▸ **What you have to do**
Among the lines below, count those containing the word "meta". Give the number only.

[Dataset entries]
Calculated properties

compound  space group  theory  vibrational free energy (50 K) [meV/atom]  vibrational free energy (100 K) [meV/atom]  vibrational free energy (200 K) [meV/atom]  vibrational free energy (298 K) [meV/atom]  vibrational free energy (600 K) [meV/atom]  vibrational free energy (1000 K) [meV/atom]
PtCu7  Fm-3m  r2SCAN meta-GGA  30  27  8  -21  -154  -390
ErCl3  C2/m  r2SCAN+rVV10  28  22  -2  -36  -185  -442
Zn2SnGeAs4  I-4  r2SCAN meta-GGA  30  26  6  -25  -162  -404
ilmenite-type ZnSnO3  R-3  r2SCAN meta-GGA  64  62  53  36  -52  -225
Rb6Sn5I6F10  C2/m  r2SCAN+rVV10  24  15  -14  -55  -223  -505
SrCaMnGaO5  C2  r2SCAN+U  60  59  49  31  -61  -239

▸ **Solution for this task**
3